Look below for the line holding "r2SCAN with HSE06 band edges gives a Mg-for-Y" and the line holding "r2SCAN with HSE06 band edges predicts that O". Transcribe exactly those lines and all lines between them, nothing more.

RECORDS FOR THIS TASK ▸
'''

First-principles data

r2SCAN with HSE06 band edges predicts that an Y monovacancy (V_Y) in orthorhombic Y₄N₂S₃ [Pnnm] (Wyckoff site 4g, x = 0.28, y = 0.16, z = 0) has a charge-state transition level (-/+) referenced to the VBM of 1.41 eV, a charge-state transition level (-/+) under the CBM of 0.71 eV, a charge-state transition level (3-/-) referenced to the VBM of 1.74 eV and a charge-state transition level (3-/-) under the CBM of 0.39 eV.
DD-RSH-CAM predicts that a S monovacancy (V_S) in cubic ordered Mg₀.₇₅Hg₀.₂₅S [P4̄3m] (remark: further charges may be stable) has a charge-state transition level (0/2+) referenced to the VBM of 2.23 eV and a charge-state transition level (0/2+) under the CBM of 1.58 eV.
r2SCAN with HSE06 band edges gives an In monovacancy (V_In) in monoclinic indium disilicate (In₂Si₂O₇) [C2/m] a charge-state transition level (3-/2-) referenced to the VBM of 3.10 eV and a charge-state transition level (3-/2-) under the CBM of 1.61 eV.
r2SCAN with HSE06 band edges predicts that Dy on Cu's site in ilmenite-type CuVO3 [R-3] (remark: further charges may be stable; 4f levels left out) has a charge-state transition level (+/2+) referenced to the VBM of 1.37 eV, a charge-state transition level (+/2+) under the CBM of 0.09 eV, a charge-state transition level (0/+) referenced to the VBM of 1.43 eV and a charge-state transition level (0/+) under the CBM of 0.02 eV.
HSE gives a N interstitial (Nᵢ) in chalcopyrite Ga₀.₅Al₀.₅N a charge-state transition level (+/2+) referenced to the VBM of 0.48 eV, a charge-state transition level (+/2+) under the CBM of 3.75 eV, a charge-state transition level (0/+) referenced to the VBM of 2.07 eV, a charge-state transition level (0/+) under the CBM of 2.16 eV, a charge-state transition level (-/0) referenced to the VBM of 3.18 eV and a charge-state transition level (-/0) under the CBM of 1.05 eV.
r2SCAN with HSE06 band edges gives a Be interstitial (Beᵢ) in tetragonal ordered BeSe₀.₅S₀.₅ [I4̄2d] (remark: further charges may be stable) a charge-state transition level (0/2+) referenced to the VBM of 2.84 eV and a charge-state transition level (0/2+) under the CBM of 0.86 eV.
r2SCAN with HSE06 band edges gives a Mo-for-As substitution (Mo_As) in triclinic Ag₂CuAsO₄ [P1] a charge-state transition level (0/+) referenced to the VBM of 0.99 eV and a charge-state transition level (0/+) under the CBM of 0.11 eV.
r2SCAN with HSE06 band edges gives B on Ge's site in GeSi7 [P-43m] a charge-state transition level (-/0) referenced to the VBM of 0.05 eV and a charge-state transition level (-/0) under the CBM of 0.92 eV.
r2SCAN with HSE06 band edges gives a Mg-for-Y substitution (Mg_Y) in monoclinic NaY(PO₄)F [C2/m] (remark: further charges may be stable) a charge-state transition level (-/0) referenced to the VBM of 1.85 eV and a charge-state transition level (-/0) under the CBM of 5.67 eV.
r2SCAN with HSE06 band edges predicts that O on Te's site in LaAgOTe [P4/nmm] has a charge-state transition level (2-/0) referenced to the VBM of 0.80 eV, a charge-state transition level (2-/0) under the CBM of 1.59 eV, a charge-state transition level (3-/2-) referenced to the VBM of 2.20 eV, a charge-state transition level (3-/2-) under the CBM of 0.20 eV, a charge-state transition level (4-/3-) referenced to the VBM of 2.24 eV and a charge-state transition level (4-/3-) under the CBM of 0.15 eV.
HSE predicts that a Ni-for-Zr substitution (Ni_Zr) in Ruddlesden-Popper Ba₂ZrO₄ [I4/mmm] (remark: further charges may be stable) has a charge-state transition level (-/0) referenced to the VBM of 0.96 eV, a charge-state transition level (-/0) under the CBM of 3.64 eV, a charge-state transition level (2-/-) referenced to the VBM of 1.63 eV and a charge-state transition level (2-/-) under the CBM of 2.97 eV.
HSE gives a Cl-for-O substitution (Cl_O) in y-YDS (4f site at (0.33, 0.08, 0.59)) (remark: further charges may be stable) a charge-state transition level (-/+) referenced to the VBM of 5.41 eV and a charge-state transition level (-/+) under the CBM of 1.66 eV.
r2SCAN with HSE06 band edges predicts that a Cu monovacancy (V_Cu) in tetragonal YCuOSe [P4/nmm] has a charge-state transition level (-/0) referenced to the VBM of 0.04 eV and a charge-state transition level (-/0) under the CBM of 2.39 eV.
r2SCAN with HSE06 band edges gives Ca vacancy in CaTiTeO6 [P312] (remark: further charges may be stable) a charge-state transition level (2-/2+) referenced to the VBM of 1.44 eV and a charge-state transition level (2-/2+) under the CBM of 2.85 eV.
DD-RSH-CAM predicts that a C monovacancy (V_C) in orthorhombic CH₁₀AlFN₂O₆P₂ [Cmcm] has a charge-state transition level (0/2+) referenced to the VBM of 3.47 eV, a charge-state transition level (0/2+) under the CBM of 6.64 eV, a charge-state transition level (2-/0) referenced to the VBM of 8.09 eV and a charge-state transition level (2-/0) under the CBM of 2.02 eV.
HSE gives an Al-for-Ge substitution (Al_Ge) in orthorhombic ordered Sn₀.₈₇₅Ge₀.₁₂₅O₂ [Immm] (remark: further charges may be stable) a charge-state transition level (-/0) referenced to the VBM of 0.64 eV and a charge-state transition level (-/0) under the CBM of 2.20 eV.
DD-RSH-CAM predicts that a N monovacancy (V_N) in monoclinic strontium thiocyanate (Sr(SCN)₂) [C2/c] (remark: further charges may be stable) has a charge-state transition level (0/+) referenced to the VBM of 2.95 eV, a charge-state transition level (0/+) under the CBM of 3.58 eV, a charge-state transition level (2-/0) referenced to the VBM of 4.42 eV, a charge-state transition level (2-/0) under the CBM of 2.10 eV, a charge-state transition level (3-/2-) referenced to the VBM of 5.78 eV and a charge-state transition level (3-/2-) under the CBM of 0.74 eV.
r2SCAN with HSE06 band edges gives a S-on-Zn antisite (S_Zn) in 4H-zinc(II) sulfide (Wyck. 2b, frac. coords. 1/3 2/3 0.25) a charge-state transition level (+/2+) referenced to the VBM of 0.17 eV, a charge-state transition level (+/2+) under the CBM of 3.24 eV, a charge-state transition level (0/+) referenced to the VBM of 0.67 eV, a charge-state transition level (0/+) under the CBM of 2.74 eV, a charge-state transition level (-/0) referenced to the VBM of 1.96 eV and a charge-state transition level (-/0) under the CBM of 1.45 eV.
DD-RSH-CAM predicts that interstitial As in HfSiO4 [I41/amd] has a charge-state transition level (3+/5+) referenced to the VBM of 3.20 eV, a charge-state transition level (3+/5+) under the CBM of 5.71 eV, a charge-state transition level (+/3+) referenced to the VBM of 4.46 eV, a charge-state transition level (+/3+) under the CBM of 4.45 eV, a charge-state transition level (0/+) referenced to the VBM of 5.28 eV and a charge-state transition level (0/+) under the CBM of 3.64 eV.
DD-RSH-CAM gives an O monovacancy (V_O) in rhombohedral tricalcium silicate [R3m] (on the 3a site, fractional coordinates 0, 0, 0.94) (remark: further charges may be stable; The perfect crystal gains by a distortion that a defect or a carrier set off in another calculation, so it is probably unstable at 0 K, and these numbers are for the undistorted form) a charge-state transition level (+/2+) referenced to the VBM of 4.51 eV, a charge-state transition level (+/2+) under the CBM of 2.15 eV, a charge-state transition level (0/+) referenced to the VBM of 5.70 eV and a charge-state transition level (0/+) under the CBM of 0.96 eV.
r2SCAN+rVV10 with HSE06 band edges predicts that a N-for-S substitution (N_S) in rhombohedral RbYS₂ [R3̄m] has a charge-state transition level (-/0) referenced to the VBM of 0.93 eV and a charge-state transition level (-/0) under the CBM of 2.33 eV.
r2SCAN with HSE06 band edges predicts that a F-for-S substitution (F_S) in monoclinic LaAg₃P₂S₈ [C2/c] (on the 8f position with (x, y, z) = (0.14, 0.25, 0.31)) has a charge-state transition level (-/+) referenced to the VBM of 1.43 eV and a charge-state transition level (-/+) under the CBM of 1.61 eV.
r2SCAN with HSE06 band edges gives a Sm-for-Cd substitution (Sm_Cd) in rhombohedral CdAl₄As₄Se [R3m] (remark: further charges may be stable; 4f levels left out) a charge-state transition level (-/+) referenced to the VBM of 2.05 eV and a charge-state transition level (-/+) under the CBM of 0.19 eV.
PBE0 predicts that an Al-for-Zr substitution neighboring a Ca-for-Zr substitution (Al_Zr–Ca_Zr) in monoclinic zirconium oxide (remark: the host may rearrange around Al_Zr–Ca_Zr(-1)) has a charge-state transition level (3-/-) referenced to the VBM of 2.29 eV.
r2SCAN with HSE06 band edges gives an Al interstitial defect (Alᵢ) in diamond cubic silicon (remark: further charges may be stable) a charge-state transition level (0/+) referenced to the VBM of 1.12 eV and a charge-state transition level (0/+) under the CBM of 0.03 eV. Experimentally, Si (Fd-3m) has a defect level above the valence band of 0.17 eV (for Al, donor, interstitial, after irradiation).
HSE gives an O monovacancy (V_O) in triclinic C₁₆H₁₇N₃O₄ [P1̄] (atomic position 2i: 0.39, 0.95, 0.74) a charge-state transition level (0/+) referenced to the VBM of 0.05 eV and a charge-state transition level (0/+) under the CBM of 2.54 eV.
r2SCAN with HSE06 band edges predicts that N on Ga's site in Sr3GaN3 [P63/m] has a charge-state transition level (0/2+) referenced to the VBM of 1.22 eV and a charge-state transition level (0/2+) under the CBM of 0.21 eV.
HSE gives Co on Al's site in Sr3Al2P4 [C2/c] a charge-state transition level (-/0) referenced to the VBM of 0.27 eV, a charge-state transition level (-/0) under the CBM of 1.70 eV, a charge-state transition level (2-/-) referenced to the VBM of 1.76 eV and a charge-state transition level (2-/-) under the CBM of 0.21 eV.
DD-RSH-CAM predicts that an Al-for-Ge substitution (Al_Ge) in triclinic ordered Ge₀.₃₁₂₅Si₀.₆₈₇₅ [P1] (on the 1a site, fractional coordinates 0.49, 0.43, 0.69) has a charge-state transition level (-/0) referenced to the VBM of 0.03 eV and a charge-state transition level (-/0) under the CBM of 0.97 eV.
r²SCAN gives Si on Hf's site next to Zr on Hf's site in monoclinic HfO2 [P21/c] a charge-state transition level (0/+) referenced to the VBM of 0.11 eV and a charge-state transition level (-/0) referenced to the VBM of 3.91 eV.
PBE0 gives a Sr-for-Hf substitution neighboring a Ta-for-Hf substitution (Sr_Hf–Ta_Hf) in monoclinic ordered Hf₀.₅Zr₀.₅O₂ [Pc] (ordered alloy) (remark: the host may rearrange around Sr_Hf–Ta_Hf(+2); the host may rearrange around Sr_Hf–Ta_Hf(+1)) a charge-state transition level (+/2+) referenced to the VBM of 0.94 eV.
HSE gives a W-for-Nb substitution (W_Nb) in monoclinic Ca₄Nb₂O₉ [P2₁/c] (Wyck. 4e, frac. coords [0.33, 0.51, 0.16]) a charge-state transition level (0/+) referenced to the VBM of 4.02 eV, a charge-state transition level (0/+) under the CBM of 0.92 eV, a charge-state transition level (-/0) referenced to the VBM of 4.67 eV, a charge-state transition level (-/0) under the CBM of 0.28 eV, a charge-state transition level (2-/-) referenced to the VBM of 4.78 eV and a charge-state transition level (2-/-) under the CBM of 0.17 eV.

First-principles data

LuNaO2 (space group R-3m)
functional: r2SCAN+rVV10
magnetic moment: 0.00 μB/atom

Pt3Zn2O8 (space group P2/m)
functional: r2SCAN
magnetic moment: 0.00 μB/atom

AgCs3O (space group P6_3/mmc)
functional: r2SCAN
magnetic moment: 0.00 μB/atom

NbHSeS (space group P6_3mc)
functional: optB86b-vdW
magnetic moment: 0.00 μB/atom

SnMoTi2 (space group Cmcm)
functional: r2SCAN
magnetic moment: 0.00 μB/atom

Rb4WRe2O12 (space group I-42d)
functional: r2SCAN
magnetic moment: 0.00 μB/atom

HgAs2O6 (space group P-31m)
functional: HSE06
magnetic moment: 0.00 μB/atom

Ni2CeKP2 (space group P-3m1)
functional: r2SCAN
magnetic moment: 0.00 μB/atom

Al(NH3)2Br3 (space group C2/m)
functional: HSE06+D3
magnetic moment: 0.00 μB/atom

PdTl2Cl4 (space group P4/mmm)
functional: r2SCAN
magnetic moment: 0.00 μB/atom

Al2BeC2 (space group P6_3/mmc)
functional: r2SCAN
magnetic moment: 0.00 μB/atom

ZrScSi3 (space group Pmmn)
functional: r2SCAN
magnetic moment: 0.00 μB/atom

Computed values

Compound & Space group & Case & Functional & Remark & Isotropic part of the ²⁹Si hyperfine tensor [MHz] & ²⁹Si dipolar hyperfine coupling T (A∥ = a$_{iso}$ + 2T) [MHz] \\
\hline
alpha-quartz SiO2 & P3221 & Sn on Si's site next to a vacancy of O, charge +1, spin 1/2, about C1 symmetry, nucleus: Si with 4 O at 1.60 to 1.62 Å, 3.29 Å from the atom with the most spin & PBEsol on HSE06 geometries & this charge is never the stable one; the isotropic part lacks core polarization & -17.6 & -1.90 \\
beta-silicon nitride & - & Fe interstitial ($\mathrm{Fe_{i}}$), charge +2, spin 2, about Ci symmetry, nucleus: Si with 4 N at 1.72 to 1.78 Å, 3.47 Å from the atom with the most spin, mean of 2 alike, the 3rd highest in isotropic coupling's size of 3 such & PBEsol on HSE06 geometries & the isotropic part lacks core polarization & -0.21 & -0.33 \\
diamond cubic Si & Fd-3m & vanadium (V, which isn't a vacancy) on Si's site, charge 0, spin 1/2, about D2d symmetry, nucleus: Si with 4 Si at 2.36 Å, 5.94 Å from the atom with the most spin, mean of 4 alike & HSE06 & the ground state is unsure; sensitive to the k-mesh; the isotropic part lacks core polarization & 4.73 & 1.29 \\
4H-silicon carbide & P6$_3$mc & Cu at the Si position ($\mathrm{Cu_{Si}}$), 4H polytype, charge +1, spin 1, on the hexagonal site of Si, about C1 symmetry, nucleus: Si with 4 C at 1.86 to 1.89 Å, 1.86 Å from the atom with the most spin & r2SCAN on HSE06 geometries & rough, as it's sensitive to the k-mesh; the isotropic part lacks core polarization & 8.24 & -0.59 \\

Computed values

- CaCoOS (Cmc2$_1$), +3% shear, axes [010] and [100]: HISS calculated E$_{gap}$ 4.06 eV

Calculated properties

## TaNbSnO$_6$ (space group Cm)
HSE results
remark: doubtful: the cell and its end members may not have kept one structure
E$_{mix}$ (ref. Ta$_2$SnO$_6$ and Nb$_2$SnO$_6$, both C2/m): -7.808 meV atom⁻¹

Simulation summary

compound & space group & case & functional & remark & near-Fermi-level density of states (DOS, window half-width ≈ 0.4 eV) [states/eV per atom] \\
\hline
NiAs-type scandium monotelluride & - & B atom occupying a Te lattice site, 5.56% B doping & DFT-LDA & - & 0.774 \\
Cr8N & P42/mnm & neutral Cr vacancy (14-fold site), 36-atom cell & r2SCAN meta-GGA & doubtful: the cells may be in different spin or electronic states, so their differences needn't come from the stated change & 0.239 \\
CaZn2Al2 & P4/nmm & Sn atom occupying a Zn lattice site (5-fold site), 5% Sn doping & r2SCAN meta-GGA & - & 0.312 \\
Hf5In & P4/mmm & Sc atom occupying a Hf lattice site (site 3 of 3), 1 in every 20 substituted & r²SCAN+SOC & - & 0.976 \\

'''

SOLUTION TO THIS TASK ▸
r2SCAN with HSE06 band edges gives a Mg-for-Y substitution (Mg_Y) in monoclinic NaY(PO₄)F [C2/m] (remark: further charges may be stable) a charge-state transition level (-/0) referenced to the VBM of 1.85 eV and a charge-state transition level (-/0) under the CBM of 5.67 eV.
r2SCAN with HSE06 band edges predicts that O on Te's site in LaAgOTe [P4/nmm] has a charge-state transition level (2-/0) referenced to the VBM of 0.80 eV, a charge-state transition level (2-/0) under the CBM of 1.59 eV, a charge-state transition level (3-/2-) referenced to the VBM of 2.20 eV, a charge-state transition level (3-/2-) under the CBM of 0.20 eV, a charge-state transition level (4-/3-) referenced to the VBM of 2.24 eV and a charge-state transition level (4-/3-) under the CBM of 0.15 eV.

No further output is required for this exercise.